What is required
Find the line with "Cu 1.471 9.098 39.598" in the entries below. Repeat it, every following line, and the line with "Cu -1.422 3.092 43.524", exactly and with nothing added.

"""

Relaxed structures: Fm-3m Cu(111) on P63/m Ba4Ta2O9(0001)

21 cells of Cu(111) on 4 of Ba4Ta2O9(0001), with [14-5] along [1-210]; the film is strained by +5.0% and +5.0% in the plane and −3.2% along its normal. The learned potential PET-MAD placed the film on the substrate, for up to three pairs of terminations. DFT then relaxed up to 6 Å on each side of the interface, with the rest of the substrate held and the rest of the film rigid, and the same atoms of each slab alone.

The interface (Ba48Cu126O108Ta24), relaxed in r2SCAN+rVV10:
306
Lattice="6.0694 10.5126 0 -12.1389 0 0 0 0 50.4" pbc="T T F"
Ba -6.033 10.47 6.849
Ba 0.036 10.47 6.849
O -4.056 10.033 8.166
O 2.014 10.033 8.166
O -6.428 1.758 8.334
O -0.359 1.758 8.334
O -1.27 9.132 8.327
O 4.799 9.132 8.327
O -4.518 4.026 8.385
O 1.551 4.026 8.385
O -7.381 4.54 8.416
O -1.311 4.54 8.416
O -3.463 7.179 8.361
O 2.607 7.179 8.361
Ba -6.027 6.808 8.68
Ba 0.042 6.808 8.68
Ba -9.107 1.915 8.807
Ba -3.038 1.915 8.807
Ta -6.088 3.471 9.191
Ta -0.018 3.471 9.191
Ta -2.981 8.76 9.169
Ta 3.088 8.76 9.169
Ba -9.096 5.264 10.507
Ba -3.027 5.264 10.507
O -4.467 8.309 10.634
O 1.602 8.309 10.634
O -4.894 2.469 10.698
O 1.175 2.469 10.698
O -7.532 2.931 10.711
O -1.462 2.931 10.711
O -5.811 5 10.67
O 0.258 5 10.67
O -1.855 7.766 10.664
O 4.215 7.766 10.664
O -2.719 10.291 10.668
O 3.35 10.291 10.668
Ba -6.073 0.001 10.765
Ba -0.004 0.001 10.765
Ta -6.069 3.504 12.161
Ta 0 3.504 12.161
Ta -3.035 8.761 12.161
Ta 3.035 8.761 12.161
Ba -9.104 1.752 12.608
Ba -3.035 1.752 12.608
Ba -6.069 7.008 12.608
Ba 0 7.008 12.608
O -6.485 1.862 13.005
O -0.415 1.862 13.005
O -4.439 3.966 13.005
O 1.63 3.966 13.005
O -7.284 4.685 13.005
O -1.214 4.685 13.005
O -3.45 7.118 13.005
O 2.619 7.118 13.005
O -1.405 9.222 13.005
O 4.665 9.222 13.005
O -4.249 9.941 13.005
O 1.82 9.941 13.005
Ba -6.069 0 14.779
Ba 0 0 14.779
Ba -3.035 5.256 14.779
Ba 3.035 5.256 14.779
O -7.89 0.571 16.553
O -1.82 0.571 16.553
O -10.734 1.291 16.553
O -4.665 1.291 16.553
O -8.689 3.394 16.553
O -2.619 3.394 16.553
O -4.855 5.827 16.553
O 1.215 5.827 16.553
O -7.7 6.547 16.553
O -1.63 6.547 16.553
O -5.654 8.651 16.553
O 0.416 8.651 16.553
Ba -6.069 3.504 16.95
Ba 0 3.504 16.95
Ba -3.035 8.761 16.95
Ba 3.035 8.761 16.95
Ta -9.104 1.752 17.397
Ta -3.035 1.752 17.397
Ta -6.069 7.008 17.397
Ta 0 7.008 17.397
Ba -6.069 0 18.883
Ba 0 0 18.883
O -9.394 0.235 18.883
O -3.325 0.235 18.883
O -7.645 2.26 18.883
O -1.576 2.26 18.883
O -10.273 2.762 18.883
O -4.204 2.762 18.883
Ba -3.035 5.256 18.883
Ba 3.035 5.256 18.883
O -6.359 5.491 18.883
O -0.29 5.491 18.883
O -4.61 7.516 18.883
O 1.459 7.516 18.883
O -7.239 8.018 18.883
O -1.169 8.018 18.883
Ta -9.104 1.752 20.369
Ta -3.035 1.752 20.369
Ta -6.069 7.008 20.369
Ta 0 7.008 20.369
Ba -6.069 3.504 20.817
Ba 0 3.504 20.817
Ba -3.035 8.761 20.817
Ba 3.035 8.761 20.817
O -7.89 0.571 21.214
O -1.82 0.571 21.214
O -10.734 1.291 21.214
O -4.665 1.291 21.214
O -8.689 3.394 21.214
O -2.619 3.394 21.214
O -4.855 5.827 21.214
O 1.215 5.827 21.214
O -7.7 6.547 21.214
O -1.63 6.547 21.214
O -5.654 8.651 21.214
O 0.416 8.651 21.214
Ba -6.069 0 22.988
Ba 0 0 22.988
Ba -3.035 5.256 22.988
Ba 3.035 5.256 22.988
O -6.485 1.862 24.762
O -0.415 1.862 24.762
O -4.439 3.966 24.762
O 1.63 3.966 24.762
O -7.284 4.685 24.762
O -1.214 4.685 24.762
O -3.45 7.118 24.762
O 2.619 7.118 24.762
O -1.405 9.222 24.762
O 4.665 9.222 24.762
O -4.249 9.941 24.762
O 1.82 9.941 24.762
Ba -9.104 1.752 25.158
Ba -3.035 1.752 25.158
Ba -6.069 7.008 25.158
Ba 0 7.008 25.158
Ta -6.068 3.504 25.611
Ta 0.001 3.504 25.612
Ta -3.035 8.764 25.594
Ta 3.034 8.764 25.594
Ba -3.038 5.258 27.004
Ba 3.032 5.257 27.004
O -4.902 2.49 27.101
O 1.167 2.489 27.1
O -7.505 3.039 27.135
O -1.436 3.039 27.135
O -5.749 5.027 27.083
O 0.321 5.026 27.086
O -1.863 7.745 27.08
O 4.205 7.744 27.079
O -4.501 8.206 27.053
O 1.567 8.208 27.052
O -2.778 10.261 27.097
O 3.293 10.262 27.096
Ba -6.071 0.011 27.238
Ba 0.001 0.011 27.238
Ta -6.026 3.495 28.593
Ta 0.046 3.493 28.595
Ta -3.058 8.741 28.578
Ta 3.011 8.743 28.577
Ba -6.073 7.193 29
Ba -0.004 7.192 29
Ba -9.073 1.549 29.13
Ba -3.006 1.555 29.115
O -6.506 1.93 29.443
O -0.437 1.927 29.44
O -4.311 3.87 29.395
O 1.761 3.862 29.397
O -3.417 7.028 29.398
O 2.649 7.029 29.394
O -1.5 9.297 29.417
O 4.569 9.296 29.417
O -4.366 9.809 29.353
O 1.703 9.811 29.352
O -7.1 4.798 29.52
O -1.025 4.795 29.528
Ba -9.052 5.199 30.878
Ba -2.984 5.196 30.882
Cu -8.943 0.119 33.671
Cu -6.345 0.625 33.662
Cu -3.737 1.123 33.687
Cu -1.148 1.627 33.676
Cu -10.674 2.127 33.688
Cu -8.089 2.625 33.705
Cu -5.477 3.133 33.688
Cu -0.285 4.135 33.704
Cu 0.588 6.621 33.708
Cu 3.195 7.132 33.747
Cu -6.348 7.607 33.688
Cu -3.741 8.108 33.69
Cu -1.139 8.616 33.672
Cu 1.464 9.117 33.668
Cu 4.066 9.618 33.664
Cu -5.472 10.123 33.661
Cu -2.882 3.595 33.774
Cu 2.294 4.603 33.817
Cu -7.194 5.128 33.757
Cu -4.635 5.631 33.769
Cu -1.985 6.143 33.789
Cu -0.846 0.114 35.621
Cu -10.393 0.606 35.626
Cu -7.782 1.102 35.633
Cu -5.19 1.613 35.63
Cu 0.013 2.615 35.638
Cu -5.187 8.635 35.632
Cu -2.584 9.131 35.629
Cu 0.019 9.639 35.621
Cu 2.619 10.119 35.625
Cu -2.578 2.085 35.663
Cu -9.524 3.086 35.679
Cu -6.925 3.605 35.66
Cu -4.34 4.113 35.678
Cu -1.724 4.613 35.685
Cu 0.844 5.137 35.685
Cu -8.657 5.629 35.691
Cu -6.07 6.147 35.689
Cu -3.462 6.636 35.68
Cu -0.842 7.16 35.676
Cu 1.74 7.635 35.655
Cu 4.361 8.146 35.652
Cu -4.896 0.109 37.612
Cu -2.294 0.593 37.619
Cu 0.304 1.107 37.613
Cu -9.233 1.591 37.621
Cu -6.634 2.1 37.62
Cu -4.035 2.6 37.623
Cu -1.431 3.101 37.628
Cu 1.162 3.609 37.627
Cu -8.372 4.107 37.633
Cu -5.778 4.615 37.633
Cu -3.175 5.115 37.635
Cu -0.579 5.628 37.638
Cu 2.026 6.124 37.633
Cu -7.51 6.632 37.638
Cu -4.905 7.133 37.632
Cu -2.302 7.631 37.63
Cu 0.306 8.138 37.627
Cu 2.904 8.623 37.622
Cu -6.628 9.129 37.62
Cu -4.031 9.621 37.615
Cu -1.428 10.117 37.615
Cu -8.934 0.088 39.598
Cu -6.333 0.588 39.598
Cu -3.732 1.089 39.598
Cu -1.131 1.589 39.598
Cu -10.668 2.09 39.598
Cu -8.067 2.591 39.598
Cu -5.466 3.091 39.598
Cu -2.865 3.592 39.598
Cu -0.264 4.092 39.598
Cu 2.338 4.593 39.598
Cu -7.2 5.094 39.598
Cu -4.599 5.594 39.598
Cu -1.998 6.095 39.598
Cu 0.604 6.595 39.598
Cu 3.205 7.096 39.598
Cu -6.333 7.597 39.598
Cu -3.732 8.097 39.598
Cu -1.131 8.598 39.598
Cu 1.471 9.098 39.598
Cu 4.072 9.599 39.598
Cu -5.466 10.1 39.598
Cu -0.844 0.086 41.571
Cu -10.382 0.586 41.571
Cu -7.781 1.087 41.571
Cu -5.18 1.587 41.571
Cu -2.579 2.088 41.571
Cu 0.023 2.589 41.571
Cu -9.515 3.089 41.571
Cu -6.914 3.59 41.571
Cu -4.313 4.09 41.571
Cu -1.711 4.591 41.571
Cu 0.89 5.092 41.571
Cu -8.648 5.592 41.571
Cu -6.047 6.093 41.571
Cu -3.446 6.593 41.571
Cu -0.844 7.094 41.571
Cu 1.757 7.595 41.571
Cu 4.358 8.095 41.571
Cu -5.18 8.596 41.571
Cu -2.578 9.096 41.571
Cu 0.023 9.597 41.571
Cu 2.624 10.098 41.571
Cu -4.89 0.088 43.524
Cu -2.288 0.589 43.524
Cu 0.313 1.089 43.524
Cu -9.225 1.59 43.524
Cu -6.624 2.09 43.524
Cu -4.023 2.591 43.524
Cu -1.422 3.092 43.524
Cu 1.18 3.592 43.524
Cu -8.358 4.093 43.524
Cu -5.757 4.593 43.524
Cu -3.156 5.094 43.524
Cu -0.554 5.595 43.524
Cu 2.047 6.095 43.524
Cu -7.491 6.596 43.524
Cu -4.89 7.096 43.524
Cu -2.288 7.597 43.524
Cu 0.313 8.098 43.524
Cu 2.914 8.598 43.524
Cu -6.624 9.099 43.524
Cu -4.023 9.599 43.524
Cu -1.421 10.1 43.524

The strained slab of Fm-3m Cu(111) alone (Cu126), relaxed in r2SCAN+rVV10:
126
Lattice="6.0694 10.5126 0 -12.1389 0 0 0 0 23.04" pbc="T T F"
Cu -8.95 0.11 6.611
Cu -6.349 0.611 6.611
Cu -3.748 1.112 6.611
Cu -1.147 1.612 6.611
Cu -10.684 2.113 6.611
Cu -8.083 2.613 6.611
Cu -5.482 3.114 6.611
Cu -2.881 3.615 6.611
Cu -0.279 4.115 6.611
Cu 2.322 4.616 6.611
Cu -7.216 5.116 6.611
Cu -4.615 5.617 6.611
Cu -2.014 6.118 6.611
Cu 0.588 6.618 6.611
Cu 3.189 7.119 6.611
Cu -6.349 7.619 6.611
Cu -3.748 8.12 6.611
Cu -1.147 8.621 6.611
Cu 1.455 9.121 6.611
Cu 4.056 9.622 6.611
Cu -5.482 10.122 6.611
Cu -0.858 0.111 8.562
Cu -10.396 0.612 8.562
Cu -7.795 1.113 8.562
Cu -5.193 1.613 8.562
Cu -2.592 2.114 8.562
Cu 0.009 2.614 8.562
Cu -9.529 3.115 8.562
Cu -6.928 3.616 8.562
Cu -4.326 4.116 8.562
Cu -1.725 4.617 8.562
Cu 0.876 5.117 8.562
Cu -8.662 5.618 8.562
Cu -6.061 6.119 8.562
Cu -3.459 6.619 8.562
Cu -0.858 7.12 8.562
Cu 1.743 7.62 8.562
Cu 4.344 8.121 8.562
Cu -5.193 8.622 8.562
Cu -2.592 9.122 8.562
Cu 0.009 9.623 8.562
Cu 2.61 10.123 8.562
Cu -4.904 0.112 10.531
Cu -2.303 0.613 10.531
Cu 0.298 1.113 10.531
Cu -9.24 1.614 10.531
Cu -6.639 2.115 10.531
Cu -4.037 2.615 10.531
Cu -1.436 3.116 10.531
Cu 1.165 3.616 10.531
Cu -8.373 4.117 10.531
Cu -5.771 4.618 10.531
Cu -3.17 5.118 10.531
Cu -0.569 5.619 10.531
Cu 2.032 6.119 10.531
Cu -7.506 6.62 10.531
Cu -4.904 7.121 10.531
Cu -2.303 7.621 10.531
Cu 0.298 8.122 10.531
Cu 2.899 8.622 10.531
Cu -6.639 9.123 10.531
Cu -4.037 9.624 10.531
Cu -1.436 10.124 10.531
Cu -8.95 0.114 12.503
Cu -6.348 0.615 12.503
Cu -3.747 1.115 12.503
Cu -1.146 1.616 12.503
Cu -10.684 2.116 12.503
Cu -8.082 2.617 12.503
Cu -5.481 3.118 12.503
Cu -2.88 3.618 12.503
Cu -0.279 4.119 12.503
Cu 2.322 4.619 12.503
Cu -7.215 5.12 12.503
Cu -4.614 5.621 12.503
Cu -2.013 6.121 12.503
Cu 0.588 6.622 12.503
Cu 3.189 7.122 12.503
Cu -6.348 7.623 12.503
Cu -3.747 8.124 12.503
Cu -1.146 8.624 12.503
Cu 1.455 9.125 12.503
Cu 4.056 9.625 12.503
Cu -5.481 10.126 12.503
Cu -0.86 0.112 14.476
Cu -10.397 0.613 14.476
Cu -7.796 1.113 14.476
Cu -5.195 1.614 14.476
Cu -2.594 2.114 14.476
Cu 0.007 2.615 14.476
Cu -9.53 3.116 14.476
Cu -6.929 3.616 14.476
Cu -4.328 4.117 14.476
Cu -1.727 4.617 14.476
Cu 0.874 5.118 14.476
Cu -8.663 5.619 14.476
Cu -6.062 6.119 14.476
Cu -3.461 6.62 14.476
Cu -0.86 7.12 14.476
Cu 1.742 7.621 14.476
Cu 4.343 8.122 14.476
Cu -5.195 8.622 14.476
Cu -2.594 9.123 14.476
Cu 0.007 9.623 14.476
Cu 2.609 10.124 14.476
Cu -4.905 0.114 16.429
Cu -2.304 0.615 16.429
Cu 0.297 1.116 16.429
Cu -9.24 1.616 16.429
Cu -6.639 2.117 16.429
Cu -4.038 2.617 16.429
Cu -1.437 3.118 16.429
Cu 1.164 3.619 16.429
Cu -8.373 4.119 16.429
Cu -5.772 4.62 16.429
Cu -3.171 5.12 16.429
Cu -0.57 5.621 16.429
Cu 2.031 6.122 16.429
Cu -7.506 6.622 16.429
Cu -4.905 7.123 16.429
Cu -2.304 7.623 16.429
Cu 0.297 8.124 16.429
Cu 2.899 8.625 16.429
Cu -6.639 9.125 16.429
Cu -4.038 9.626 16.429
Cu -1.437 10.126 16.429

"""

Problem solution
Cu 1.471 9.098 39.598
Cu 4.072 9.599 39.598
Cu -5.466 10.1 39.598
Cu -0.844 0.086 41.571
Cu -10.382 0.586 41.571
Cu -7.781 1.087 41.571
Cu -5.18 1.587 41.571
Cu -2.579 2.088 41.571
Cu 0.023 2.589 41.571
Cu -9.515 3.089 41.571
Cu -6.914 3.59 41.571
Cu -4.313 4.09 41.571
Cu -1.711 4.591 41.571
Cu 0.89 5.092 41.571
Cu -8.648 5.592 41.571
Cu -6.047 6.093 41.571
Cu -3.446 6.593 41.571
Cu -0.844 7.094 41.571
Cu 1.757 7.595 41.571
Cu 4.358 8.095 41.571
Cu -5.18 8.596 41.571
Cu -2.578 9.096 41.571
Cu 0.023 9.597 41.571
Cu 2.624 10.098 41.571
Cu -4.89 0.088 43.524
Cu -2.288 0.589 43.524
Cu 0.313 1.089 43.524
Cu -9.225 1.59 43.524
Cu -6.624 2.09 43.524
Cu -4.023 2.591 43.524
Cu -1.422 3.092 43.524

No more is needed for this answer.